What the task asks: Of the lines in the data below, write out exactly those from the one holding "barrier 3.06 eV |" through the one holding "0.08 eV/atom |", both included.

Data for the task:
——

Learned estimates of DFT results for materials that may not exist (not first-principles results).

We ran ML-HSE06 with spin–orbit coupling on the interface of GaAs0.5625Sb0.4375 with In0.125Ga0.875P grown on InP(001) (remark: this method failed a lab check) and found that its hole barrier from the first layer into the second is 0.43 eV. We ran ML-HSE06 with spin–orbit coupling on InAs0.375P0.625/In0.3125Al0.6875As0.6875P0.3125 on In0.625Ga0.375P(110) (remark: this method failed a lab check) and found that its hole barrier from the first layer into the second is 0.43 eV. When the interface of Al0.1875Ga0.8125As with In0.1875Al0.8125As grown on AlAs0.5625P0.4375(110) is calculated with ML-HSE06 with spin–orbit coupling (remark: this method failed a lab check), the hole barrier from the first layer into the second is 0.26 eV. We ran ML-HSE06 with spin–orbit coupling on the interface of In0.125Al0.3125Ga0.5625Sb with In0.375Al0.625As0.5Sb0.5 grown on GaSb(001) (remark: this method failed a lab check) and found that its hole barrier from the first layer into the second is 0.44 eV. We ran ML-HSE06 with spin–orbit coupling on AlSb/In0.3125Ga0.6875Sb on InP(001) (remark: this method failed a lab check) and found that its hole barrier from the first layer into the second is -0.57 eV. When the interface of MgS with In0.5625Ga0.4375As0.0625P0.9375 grown on GaAs(110) is calculated with ML-HSE06 with spin–orbit coupling (remark: this method failed a lab check), the hole barrier from the first layer into the second is -2.21 eV. When AlAs0.875P0.125/Al0.9375Ga0.0625As0.5P0.375Sb0.125 on Ge(001) is calculated with ML-HSE06 with spin–orbit coupling (remark: this method failed a lab check), the hole barrier from the first layer into the second is -0.21 eV. We ran ML-HSE06 with spin–orbit coupling on AlAs0.5625P0.4375/InP on GaAs(001) (remark: this method failed a lab check) and found that its hole barrier from the first layer into the second is -0.39 eV. When In0.1875Al0.625Ga0.1875As0.375P0.625/Hg0.25Mg0.75S on GaAs(001) is calculated with ML-HSE06 with spin–orbit coupling (remark: this method failed a lab check), the hole barrier from the first layer into the second is 1.29 eV. When Al0.25Ga0.75As0.5625Sb0.4375/In0.5625Al0.4375As0.5P0.5 on GaAs(001) is calculated with ML-HSE06 with spin–orbit coupling (remark: this method failed a lab check), the hole barrier from the first layer into the second is 0.82 eV. We ran ML-HSE06 with spin–orbit coupling on the interface of GaSb with In0.5Al0.5As0.5625P0.4375 grown on InAs(001) (remark: this method failed a lab check) and found that its hole barrier from the first layer into the second is 0.82 eV. When the interface of InP with MgS grown on InP(001) is calculated with ML-HSE06 with spin–orbit coupling (remark: this method failed a lab check), the hole barrier from the first layer into the second is 1.81 eV. We ran ML-HSE06 with spin–orbit coupling on the interface of In0.8125Ga0.1875As with In0.5625Ga0.4375As0.8125Sb0.1875 grown on InP(001) (remark: this method failed a lab check) and found that its hole barrier from the first layer into the second is -0.18 eV. When Si0.78125Ge0.21875/Si0.4375Ge0.5625 on Si0.25Ge0.75(001) is calculated with ML-HSE06 with spin–orbit coupling (remark: this method failed a lab check), the hole barrier from the first layer into the second is -0.17 eV. When the interface of In0.0625Al0.75Ga0.1875N with Al0.125Ga0.875N grown on AlN(0001) is calculated with ML-HSE06 with spin–orbit coupling (remark: this method failed a lab check), the hole barrier from the first layer into the second is -0.45 eV. We ran ML-HSE06 with spin–orbit coupling on GaSb/In0.1875Al0.5625Ga0.25As on InP(001) (remark: this method failed a lab check) and found that its hole barrier from the first layer into the second is 1.07 eV.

{"formula": "β-In0.25Ga1.75O3/β-AlIn0.5Ga0.5O3 on β-Al1.25In0.5Ga0.25O3(−201)", "xc": "an ML model of a dielectric-dependent hybrid with spin–orbit coupling", "remark": "this method failed a lab check", "valence band step from β-AlIn0.5Ga0.5O3 to β-In0.25Ga1.75O3 [eV]": -0.1}
{"formula": "interface of β-Ga1.75In0.25O3 with β-AlGaO3, coherently strained to (001)-oriented β-Al0.5Ga1.5O3", "xc": "an ML model of a dielectric-dependent hybrid with spin–orbit coupling", "remark": "this method failed a lab check", "valence band step from β-AlGaO3 to β-In0.25Ga1.75O3 [eV]": 0.2}
{"formula": "interface of PbSnO3 with Ba0.5Sr0.5Zr0.75Sn0.25O3, coherently strained to (001)-oriented KTaO3", "xc": "an ML model of a dielectric-dependent hybrid with spin–orbit coupling", "remark": "this method failed a lab check", "valence band step from Ba0.5Sr0.5Zr0.75Sn0.25O3 to PbSnO3 [eV]": 1.0}
{"formula": "Ba0.5Sr0.5HfO3/SrGeO3 on Y0.5Bi0.5Sc0.25Lu0.75O3(001)", "xc": "an ML model of a dielectric-dependent hybrid with spin–orbit coupling", "remark": "this method failed a lab check", "valence band step from SrGeO3 to Ba0.5Sr0.5HfO3 [eV]": -0.6}
{"formula": "interface of PbZrO3 with SrSn0.25Zr0.75O3, coherently strained to (001)-oriented KTaO3", "xc": "an ML model of a dielectric-dependent hybrid with spin–orbit coupling", "remark": "this method failed a lab check", "valence band step from SrZr0.75Sn0.25O3 to PbZrO3 [eV]": 1.4}
{"formula": "interface of β-AlGaO3 with β-Ga1.25Al0.75O3, coherently strained to (−201)-oriented β-In0.25Ga1.75O3", "xc": "an ML model of a dielectric-dependent hybrid with spin–orbit coupling", "remark": "this method failed a lab check", "valence band step from β-Al0.75Ga1.25O3 to β-AlGaO3 [eV]": -0.1}
{"formula": "interface of YScO3 with AgTaO3, coherently strained to (001)-oriented SrTiO3", "xc": "an ML model of a dielectric-dependent hybrid with spin–orbit coupling", "remark": "this method failed a lab check", "valence band step from AgTaO3 to YScO3 [eV]": -0.7}
{"formula": "interface of Pb0.5Ba0.5ZrO3 with BaGe0.5Sn0.5O3, coherently strained to (001)-oriented BiScO3", "xc": "an ML model of a dielectric-dependent hybrid with spin–orbit coupling", "remark": "this method failed a lab check", "valence band step from BaSn0.5Ge0.5O3 to Ba0.5Pb0.5ZrO3 [eV]": 0.8}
| Compound | Space group | Case | Method | Remark | Result |
|---|---|---|---|---|---|
| HfAlAgP | Fd-3m | (100) surface | ML-r2SCAN+rVV10 | - | surface energy 1.07 J/m2 |
| rock salt-structured MgO(110) with a Pb(111) overlayer | - | - | ML-r2SCAN+rVV10 with HSE06 band edges | - | electron barrier 3.06 eV |
| Ibam Ba2ZnBi2(011) on Fd-3m Bi2Sn2O7(110) | - | - | ML-r2SCAN+rVV10 with HSE06 band edges | - | valence offset (film less substrate) 3.26 eV |
| monoclinic AuCu4Ge2 | C2/m | - | ML-r²SCAN | - | formation energy 0.08 eV/atom |
| amorphous Mg0.33Zn0.3Te0.19Sn0.18O1.37 | - | - | ML-r2SCAN+rVV10 | a learned potential made the glass | Young's modulus 96 GPa |
| orthorhombic Sr-La-Rh-In compound SrLaRh2In4 | Amm2 | - | ML-r²SCAN | - | shear modulus 27.9 GPa |
| monoclinic Cu2Se3Si | Cc | Ga at the Cu position | ML-HSE | further charges may be stable | transition level above valence band (+1/0) 0.79 eV |
| Al0.875Ga0.125As0.5P0.5/GaP0.6875Sb0.3125 on GaP(001) | - | - | ML-HSE06+SOC | this method failed a lab check | hole barrier from the first layer into the second -1.11 eV |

Surrogate-model predictions for known or invented materials (not simulated directly)

ML-r²SCAN+rVV10 gives Cd(0001) on YB6(111) (calcium hexaboride structure) (remark: this method failed a lab check) an interfacial cleavage energy of 0.89 J/m^2.
ML-r²SCAN+rVV10 gives Sc(0001) on Sr-ended SrZrO3(101) (orthorhombic perovskite structure) (remark: this method failed a lab check) an interfacial cleavage energy of 1.51 J/m^2.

——

Response to this exercise:
| rock salt-structured MgO(110) with a Pb(111) overlayer | - | - | ML-r2SCAN+rVV10 with HSE06 band edges | - | electron barrier 3.06 eV |
| Ibam Ba2ZnBi2(011) on Fd-3m Bi2Sn2O7(110) | - | - | ML-r2SCAN+rVV10 with HSE06 band edges | - | valence offset (film less substrate) 3.26 eV |
| monoclinic AuCu4Ge2 | C2/m | - | ML-r²SCAN | - | formation energy 0.08 eV/atom |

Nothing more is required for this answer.